**What to work on:**
For the string "cluster", state the number of lines in the data that contain it, and nothing else.

**Available data:**
DFT results

Calculations on an Al atom (bonded to 3 Cl, and to 3 O of the surface) of intact adsorbed AlCl3 on bare α-Al2O3(0001) (coverage 0.73 per nm²) with PBEsol ΔSCF on r2SCAN+rVV10 geometries (remark: its lab check passed, but had no case like this; its calibration, in a metal, may not carry over) yield a core-level Al 2p3/2 binding energy (from the vacuum level of the adsorbate-free surface, calibrated to one measured line) of 80.37 eV.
Simulation summary

## amorphous indium zinc oxide with an atomic In:Zn ratio of 1:2, H atom (neighbours Zn at 1.65 Å (which has 3 O), In at 1.86 Å (4 O); nearest O at 2.59 and 2.60 Å) at interstitial H (charge -1; as H on metal; nearest metals Zn at 1.6 Å, In at 1.9 Å, Zn at 2.7 Å, Zn at 2.8 Å and Zn at 2.8 Å)
LAK on r2SCAN geometries results
remark: such values missed their lab check, which had only other elements; a learned potential made the glass; the structure isn't a minimum in HSE06; usually not the lowest form at this charge
²H quadrupole coupling C_Q (eQV_zz/h): 0.055 MHz
asymmetry ηQ of the quadrupole coupling tensor: 0.65

## the reaction Rh(cod)(Cp)* → Rh(cyclo[CH2CH2CHCHCH2CHCHCH])(Cp)* + H* on Rh(111) precovered with 3.8 NH per nm², 1.57 nm² cell, cod: 1,5-cyclooctadiene
harmonic transition-state theory on optB88-vdW//rev-vdW-DF2 results
remark: the same calculation in rev-vdW-DF2 missed its lab check on clean surfaces' barriers; may be too fast, as any rise to the separated fragments isn't counted
log₁₀ of the forward rate constant kf (s⁻¹) at 200 °C: 6.7
log₁₀ of the forward rate constant kf (s⁻¹) at 300 °C: 7.9
log₁₀ of the forward rate constant kf (s⁻¹) at 400 °C: 8.7

## amorphous indium gallium oxide with an atomic In:Ga ratio of 1:5, Ga atom (bonded to 5 O at 1.82 to 2.18 Å), quenched structure 2, no defects
LAK on r2SCAN geometries results
remark: such values missed their lab check; a learned potential made the glass; the sign means little, as η is near 1
⁷¹Ga quadrupolar coupling constant C_Q: 21.4 MHz

## amorphous In-Ga-Zn oxide (In:Ga:Zn = 2:1:2), O atom (bonded to 2 In, 1 Ga and 1 Zn at 1.88 to 2.29 Å), defect-free, quenched sample 4
r2SCAN with semicore states results
remark: such values missed their lab check; a learned potential made the glass
oxygen-17 quadrupolar coupling C_Q: 2.33 MHz

## amorphous form of InGaZnO4, O atom (neighbours Ga at 1.89 Å (which has 6 O), In at 2.11 Å (5 O), In at 2.26 Å (4 O); 2.88 Å from the defect) at an O vacancy (charge 0; the missing O was bonded to 2 In and 1 Ga; nearest metals Ga at 1.7 Å, In at 1.9 Å, In at 2.7 Å, In at 3.5 Å and In at 3.6 Å), 1 eV smearing, energy calibration from the experimental ZnO peak position
r2SCAN with half a core hole results
remark: not checked against measurements; a learned potential made the glass
σ_peak (O K-edge absorption, 1st of 4 peaks): 0.51 Mb
O K-edge absorption cross section at the 2nd of 4 peaks: 1.14 Mb
O K-edge XANES peak cross-section (peak 3 of 4): 0.87 Mb
O K-edge absorption cross section at the 4th of 4 peaks: 0.87 Mb

## the first intermediate in the aqueous cleavage of the Si-O bond of SiF3-OB(OH)3⁻ (a cluster model of borosilicate glass) by HF with H3O⁺, 3 further explicit waters, etchant at 1 mol/L, its parts already together, associative path; at this point: adduct
ωB97M-V/SMD//B3LYP-D4 results
WBI(Si–O_leaving): 0.72
net atomic charge of the silicon centre from intrinsic atomic orbitals: 2.04 e
IAO atomic charge on the departing O atom: -0.90 e

## ruthenium in P63/mmc, free-standing (0001) slab, 1.71 nm thick,, 8 atomic planes, ordered array of 7.9 N adatoms per nm² on the upper surface, at 300 K, current flow in the [11-20] direction, resolved by projecting onto atom-centered spheres
DFT-r2SCAN results
relative contribution of atomic layer 6 from the top to the ballistic conductance: 11.9 %
relative contribution of atomic layer 7 from the top to the ballistic conductance: 11.4 %
relative contribution of atomic layer 8 from the top to the ballistic conductance: 16.5 %

## amorphous SiO2 with 4.1 OH/nm², reaction O-H* + HfCp(NMe2)3 → O-Hf(C5H5)(NMe2)2* + HNMe2 (HfCp(NMe2)3 = (cyclopentadienyl)tris(dimethylamido)hafnium) at a full inhibitor layer of butanoic acid (bound by nPrCOOH + OH* → C4H7O2* + H2O; 3.4 per nm²), less one molecule per cell,, A = 1.45 nm² per cell
optB88-vdW//r2SCAN+rVV10 results
remark: not checked against measurements; one patch of a glass that a learned potential made; the separated products may be too high; the slab has a lower form
reaction energy from the separated reactants to the separated products: -1.94 eV

## otherwise hydrogen-terminated Si(111) surface, reaction SiH3CH3(g) → SiH3* + CH3* (dissociative adsorption) at two neighbouring top atoms (bare Si and bare Si), A = 1.15 nm² per surface cell
r2SCAN+rVV10 results
d(Si–Si) at the TS (bond formed): 3.18 Å
R(C-Si) in the transition-state geometry, new bond: 2.05 Å
R(Si-C) in the transition-state geometry, bond broken: 2.15 Å
lower bound on ν_imag at the transition state: 370 cm-1

## gas-phase reaction Ir(EtCp)(chd) → Ir(chd) + EtCp, chd: 1,3-cyclohexadiene
a collision-limit estimate on ωB97M(2)//PBE0-D3(BJ) results
remark: not checked against measurements
upper-bound log10 k(p→∞) at 200 °C, with k in s⁻¹: -40.5
upper-bound log10 k(p→∞) at 300 °C, with k in s⁻¹: -29.7
upper-bound log10 k(p→∞) at 400 °C, with k in s⁻¹: -22.1

## 4H-silicon carbide in P63mc, C-site vacancy paired with As on the Si site (V_C–As_Si), 4H polytype, charge +2, spin 1/2, on the hexagonal site of C and the hexagonal site of Si, about C3v symmetry, nucleus: C with 4 Si at 1.84 to 1.91 Å, 4.74 Å from the atom with the most spin, mean of 3 alike
DD-PBE0 on HSE06 geometries results
A_iso(¹³C): 8.89 MHz
b(¹³C) (where A∥ = a + 2b): 3.23 MHz
spin density integrated over the atom's Voronoi cell: 0.032 electrons

## O vacancy in the near-interface region of SiO2 on polar-face 4H-SiC, 2.6 Å inside the amorphous SiO2 layer from interface 1, which it forms with the Si face ((0001)) of 4H-SiC, at a site with 2 bonds to Si
DFT-HSE06 results
remark: one site in one model; the carrier is trapped on other atoms nearby
net magnetic moment (spin only) in charge state +1: 1 μB
R_min(Si-Si) across the vacancy (charge +1): 2.41 Å
largest Hirshfeld atomic magnetic moment, on C, in charge state +1: 0.64 μB

## SiH3Me adsorbed on hydroxylated α-Al2O3(0001), with 15.3 bridging OH per nm², 0.73 intact molecules per nm²
HSE06-D3//r2SCAN+rVV10 results
remark: not checked against measurements
energy of adsorption, negative when adsorption is favorable: -0.45 eV

## interstitial hydrogen in amorphous indium zinc oxide (In:Zn = 1:1), N = 162 atoms, sample 7, EF − E_CBM = 0, with respect to ½H2
HISS results
remark: a learned potential made the glass; not checked against measurements
ΔEf of the most stable configuration among the sites, q = +1: -1.11 eV
most-stable-site formation energy (charge -1, only hydridic H counted at -1): 0.48 eV

## amorphous phase of In-Ga-Zn-O with 5:1:3 cation stoichiometry, O atom (bonded to 1 In, 1 Ga and 2 Zn; 2.66 Å from the defect) at an O vacancy holding one H (charge +1; as H on metal; the missing O was bonded to 2 In, 1 Ga and 1 Zn; nearest metals Ga at 2.0 Å, In at 2.3 Å, In at 2.5 Å, Zn at 2.5 Å and In at 3.4 Å)
LAK on r2SCAN geometries results
remark: such values missed their lab check; a learned potential made the glass
oxygen-17 quadrupolar coupling C_Q: -2.44 MHz

## molybdenum in Im-3m, substitutional In atom (In_Mo)
PBEsol + defect scattering theory results
dilute-limit defect resistivity per at.%: 5.94 μΩ cm per at.%

## gaseous HfCl(OMe)2⁺, singlet, cation of: chlorodimethoxohafnium
ωB97X-D3(BJ) results
d(Hf–Cl): 2.302 Å
distance from the hafnium centre to a ligand oxygen atom: 1.854 Å
bond angle ∠(Cl–Hf–O): 112 degrees
O–Hf–O angle: 112 degrees

## dysprosia in Ia-3, La on the Dy site (La_Dy), 8a site, CN = 6 (O), d_avg = 2.28 Å
DD-RSH-CAM results
remark: this charge state isn't settled
shortest La–O bond length, q = -1: 2.37 Å
off-center displacement of La (charge state -1): 0.14 Å

## decomposition of adsorbed Co(CO)(NO) to adsorbed Co(CO) and adsorbed NO on Co/Si-terminated CoSi(100)
harmonic transition-state theory on RPBE//rev-vdW-DF2 results
remark: an earlier saddle may be higher
log₁₀ of the forward rate constant kf (s⁻¹) at 200 °C: 4.9
log₁₀ of the forward rate constant kf (s⁻¹) at 300 °C: 6.3
log₁₀ of the forward rate constant kf (s⁻¹) at 400 °C: 7.3
lg(k_rev/s⁻¹) at 300 °C, site-normalised, unit coverages: 9.5

## the 180° domain wall on (010) in polar orthorhombic (Pca21) Hf0.5Zr0.5O2, with the tetragonal pattern kept and the polar layers in register, cations ordered in planes that alternate along c, at -3% biaxial strain across the polar axis
LDA on r2SCAN+rVV10 geometries results
remark: not checked against measurements
domain wall energy: 381.3 mJ/m²
barrier for rigid one-step wall motion, O staying in its cation tetrahedron: 79.5 mJ/m²

## [Fe(C2H5O7P2)(OH)(H2O)3]⁻ in aqueous solution, octahedral, sextet, ligand bound by 2 phosphoryl O, protonated at alcohol O and phosphoryl O; ligand, in any protonation state: 1-hydroxyethane-1,1-diphosphonate
B3LYP-D4/C-PCM with 12 explicit outer waters results
average Fe–O bond distance for coordinated phosphoryl groups: 1.970 Å
mean Fe–O(hydroxido) bond length: 1.905 Å
mean iron–oxygen distance for inner-sphere water ligands: 2.162 Å
no. of H-bonds donated to outer H₂O: 5
number of hydrogen bonds accepted from outer-sphere water molecules: 11

## Ti at the Cu(111)/TaN(0001) coincidence interface with Ta-terminated WC-type TaN, lowest-energy interstitial position, area per solute 0.66 nm², commensurate at 4:3 surface cells, twist angle of 30°, in-plane strains of -0.6% and -0.6% in TaN
DFT-r2SCAN results
remark: not checked against measurements; an idealized interface, with no sites tried inside the TaN
solute binding energy relative to a substitutional site in bulk Cu, negative if bound: 1.02 eV

## amorphous CaMgSi2O6 with one added Li atom, charge +1, Fermi level at the gap centre, ⟨lowest-energy site⟩ averaged over the simulation cells
r2SCAN+rVV10 on r2SCAN geometries results
remark: not checked against measurements; a learned potential made the glass
solution energy relative to bulk Li: -2.17 eV
dissolution energy with respect to a free Li atom: -3.79 eV

## titanium monosilicide in Pnma, hydrogen trapped by the titanium vacancy, 3 Ti and 4 Si around the hydrogen atom
DFT-r2SCAN results
remark: rough, from a coarse k-mesh
V_rel: -1.1 Å3

## In-site Ti with added H close to the a-HfO2/a-In2O3 interface, 3.0 Å from interface 1 on the amorphous In2O3 side
HISS results
remark: one site in one model; not checked against measurements
passivation energy with respect to molecular H2 for EF at midgap of amorphous In2O3 (exothermic < 0): -2.20 eV

## β-Si3N4 in P63/m, Ce on Si's site
DD-RSH-CAM results
remark: not checked against measurements
emission linewidth at 300 K for hole capture by the -1 charge state: 0.71 eV

## non-polar orthorhombic (Pbcn) HfO2 with Ce on 12.5% of the cation sites, with the dopants filling adjacent cation planes in turn, normal to the polar phase's c axis, variable-cell relaxation to zero stress, Hf28Ce4O64 supercell
r2SCAN+rVV10 results
cell volume normalised by the number of cation sites: 36.98 Å3

## Ge–Ge bond rupture on HF2⁻ attack in aqueous medium (germanium represented by the cluster Ge(GeH3)2F–GeH3), 3 added explicit waters, c(etchant) = 1 mol/L, along the associative path
PBE0-D3(BJ)/SMD//B3LYP-D4 results
remark: this method missed its lab check; in ωB97M-V/SMD it lies below a neighboring minimum, so is no barrier from that side
Gibbs energy of the second transition state relative to the separated reactants (Ge-F forms, Ge-Ge breaks and H transfer, 25 °C): 134.6 kJ/mol
ΔG(separated reactants → H-transfer TS3) at 25 °C: 134.5 kJ mol⁻¹

## gaseous Mg(iPr)Cl, name: chloro(isopropyl)magnesium
B2GP-PLYP-D3(BJ)//ωB97X-D3(BJ) results
remark: not checked against measurements
IE_v: 8.72 eV
IE_ad: 7.99 eV
electron affinity (adiabatic): 0.58 eV
VDE (anion): 1.13 eV

## gaseous IrHCl3, name: trichlorohydridoiridium
ωB97M-V//ωB97X-D3(BJ) results
remark: spin-contaminated
energy of the relaxed cation relative to the cation at the neutral geometry: -0.55 eV

## low-k organosilicate glass (SiCOH) with a 1:1 CH3:Si ratio (Si22C22O33H66 supercell), reaction Si-O + NH3 → Si-NH2 + H-O of one molecule with one Si-O bond, for cleavage of one 1.65 Å bond chosen for its low transition- and final-state energies, with attack on Si bound to 3 O and 1 C, the leaving O bridging 2 Si at 128°
r2SCAN+rVV10 results
remark: barely checked against measurements; the glass is a bond-switching model; probably about 0.2 eV too low, to judge by coupled cluster on molecules
ΔE‡ (relative to the separated gas molecule and glass): 0.93 eV
barrier to reaction from the molecule's energetically most favourable state beside the bond: 1.20 eV

## polar orthorhombic (Pca21) Hf0.25Zr0.75O2 with Ba on 6.25% of the cation sites and compensating vacancies on 3.12% of the O sites, stress-free, one quasi-random Zr23Hf7Ba2O62 cell
DFT-HSE06 results
remark: not checked against measurements
isotropic aggregate bulk modulus, (KV + KR)/2: 174 GPa
Hill-averaged shear modulus: 91 GPa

**Output for this exercise:**
3